*What to do*
Lines from the beginning of the data through the line containing "A neutral As" are to be copied exactly, with no other line included.

*Entries provided*
First-principles data

A neutral Br monovacancy (V_{Br}) in a sheet of Br₃Y (32-atom cell, Br-rich) was studied in GGA-PBEsol (remark: doubtful: the cell's symmetry or starting geometry may have kept it from a lower structure), where its formation energy equals 4.11 eV.
Within SCAN+rVV10, a neutral Ge vacancy (next to 2 Ge, 1 Mo and 5 Pt) in MoPt2SiGe2 (Pmc21) (24-atom cell, from the pure elements) (remark: doubtful: it includes the strain energy of another functional's geometry) is found to have a formation energy of 2.65 eV.
A neutral Ba monovacancy (V_{Ba}) in BaInO₅Ta (C2/c) (32-atom cell, from the pure elements) was studied in GGA-PBEsol, where its formation energy equals 9.62 eV.
Within PET-OMat-S (machine-learned potential), a neutral Se monovacancy (V_{Se}) (site 2 of 3) in CdS₃Se₃Zn₅ (Cm) (36-atom cell, from the pure elements) is found to have a formation energy of 3.54 eV.
A neutral As monovacancy (V_{As}) (site 4 of 5) in Al₇As₅GaP₃ (Pm) (32-atom cell, from the pure elements) was studied in r²SCAN, where its formation energy equals 4.51 eV.
A neutral Co monovacancy (V_{Co}) in CoMn₄Ti₅ (P4/mmm) (40-atom cell, from the pure elements) was studied in r²SCAN (remark: doubtful), where its formation energy equals 2.20 eV.
A neutral Cu vacancy in Cu3SbSe4 (P-43m) (32-atom cell, from the pure elements) was studied in GGA-PBEsol, where its formation energy equals 0.66 eV.
A neutral Ti monovacancy (V_{Ti}) in Hf₃Pt₃Ti₂ (P6₃/mcm) (32-atom cell, from the pure elements) was studied in r²SCAN, where its formation energy equals 2.08 eV.
Neutral interstitial Cu (Cuᵢ) in CuK₂N₆O₁₂Pb (Fmmm) (44-atom cell, from the pure elements) was studied in LDA (remark: doubtful: it includes the strain energy of another functional's geometry), where its formation energy equals 0.98 eV.
A neutral In monovacancy (V_{In}) (next to 3 As and 1 S) in As₃In₅S₃ (Pm) (33-atom cell, from the pure elements) was studied in LDA (remark: doubtful: it includes the strain energy of another functional's geometry), where its formation energy equals 3.40 eV.
Within LDA, a neutral C monovacancy (V_{C}) (site 3 of 4) in C₃Si₂Zr (Pmm2) (48-atom cell, from the pure elements) (remark: doubtful: it includes the strain energy of another functional's geometry) is found to have a formation energy of -0.08 eV.
Within r²SCAN, neutral antisite Sb on the Si sublattice (Sb_{Si}) in SbSi₂Te₃Y₆ (P1̄) (36-atom cell, from the pure elements) is found to have a formation energy of -0.91 eV.
A neutral S monovacancy (V_{S}) (site 5 of 5) in Nb₂S₅Se₃W₂ (Cm) (24-atom cell, from the pure elements) was studied in PET-OMat-S (machine-learned potential) (remark: doubtful: it includes the strain energy of another functional's geometry), where its formation energy equals 2.49 eV.
A neutral C monovacancy (V_{C}) in CHfZr (P3m1) (27-atom cell, from the pure elements) was studied in LDA (remark: doubtful: it includes the strain energy of another functional's geometry), where its formation energy equals 2.93 eV.
A neutral B monovacancy (V_{B}) in Al₆As₇B (R3m) (56-atom cell, from the pure elements) was studied in r²SCAN, where its formation energy equals 0.52 eV.
Within HSE, a neutral interstitial Li atom (Liᵢ) in Ba₃O₇Sc₂ (I4/mmm) (60-atom cell, from the pure elements) (remark: doubtful: it includes the strain energy of another functional's geometry) is found to have a formation energy of -3.04 eV.
Within AM05, a neutral Sb monovacancy (V_{Sb}) (next to 1 Al and 3 Ga) in AlGa₂Sb₃ (Cm) (36-atom cell, from the pure elements) (remark: doubtful: it includes the strain energy of another functional's geometry) is found to have a formation energy of 2.77 eV.
Neutral antisite Te on the Se sublattice (Te_{Se}) in CdPb₂Se₂Te (Immm) (30-atom cell, from the pure elements) was studied in r²SCAN, where its formation energy equals 0.42 eV.
A neutral Mg vacancy in Ba2SrMgO (P4/mmm) (30-atom cell, from the pure elements) was studied in HSE (remark: doubtful: it includes the strain energy of another functional's geometry), where its formation energy equals 0.82 eV.
A neutral Cr monovacancy (V_{Cr}) (site 1 of 2) in Cr₂GeMnSe₆ (R3) (30-atom cell, from the pure elements) was studied in SevenNet-l3i5 (machine-learned potential), where its formation energy equals 1.42 eV.
Within BLYP, a neutral La-on-Sr antisite in SrLaSi3 (Cmcm) (30-atom cell, from the pure elements) (remark: doubtful: it includes the strain energy of another functional's geometry) is found to have a formation energy of -0.26 eV.
Within LDA, neutral antisite Sn on the Ge sublattice (Sn_{Ge}) (next to 3 Ge and 1 Sn) in Ge₃Sn₂ (I4₁) (30-atom cell, Sn-rich) (remark: doubtful: it includes the strain energy of another functional's geometry) is found to have a formation energy of -0.05 eV.
A neutral P monovacancy (V_{P}) (next to 1 Ga and 3 In) in GaIn₂P₃ (P2₁) (24-atom cell, from the pure elements) was studied in PBEsol+D3(BJ) (remark: doubtful: it includes the strain energy of another functional's geometry), where its formation energy equals 2.65 eV.
A neutral Au monovacancy (V_{Au}) in AsAuCa (P6₃mc) (24-atom cell, from the pure elements) was studied in GGA-PBEsol (remark: doubtful), where its formation energy equals 0.71 eV.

*Task response*
First-principles data

A neutral Br monovacancy (V_{Br}) in a sheet of Br₃Y (32-atom cell, Br-rich) was studied in GGA-PBEsol (remark: doubtful: the cell's symmetry or starting geometry may have kept it from a lower structure), where its formation energy equals 4.11 eV.
Within SCAN+rVV10, a neutral Ge vacancy (next to 2 Ge, 1 Mo and 5 Pt) in MoPt2SiGe2 (Pmc21) (24-atom cell, from the pure elements) (remark: doubtful: it includes the strain energy of another functional's geometry) is found to have a formation energy of 2.65 eV.
A neutral Ba monovacancy (V_{Ba}) in BaInO₅Ta (C2/c) (32-atom cell, from the pure elements) was studied in GGA-PBEsol, where its formation energy equals 9.62 eV.
Within PET-OMat-S (machine-learned potential), a neutral Se monovacancy (V_{Se}) (site 2 of 3) in CdS₃Se₃Zn₅ (Cm) (36-atom cell, from the pure elements) is found to have a formation energy of 3.54 eV.
A neutral As monovacancy (V_{As}) (site 4 of 5) in Al₇As₅GaP₃ (Pm) (32-atom cell, from the pure elements) was studied in r²SCAN, where its formation energy equals 4.51 eV.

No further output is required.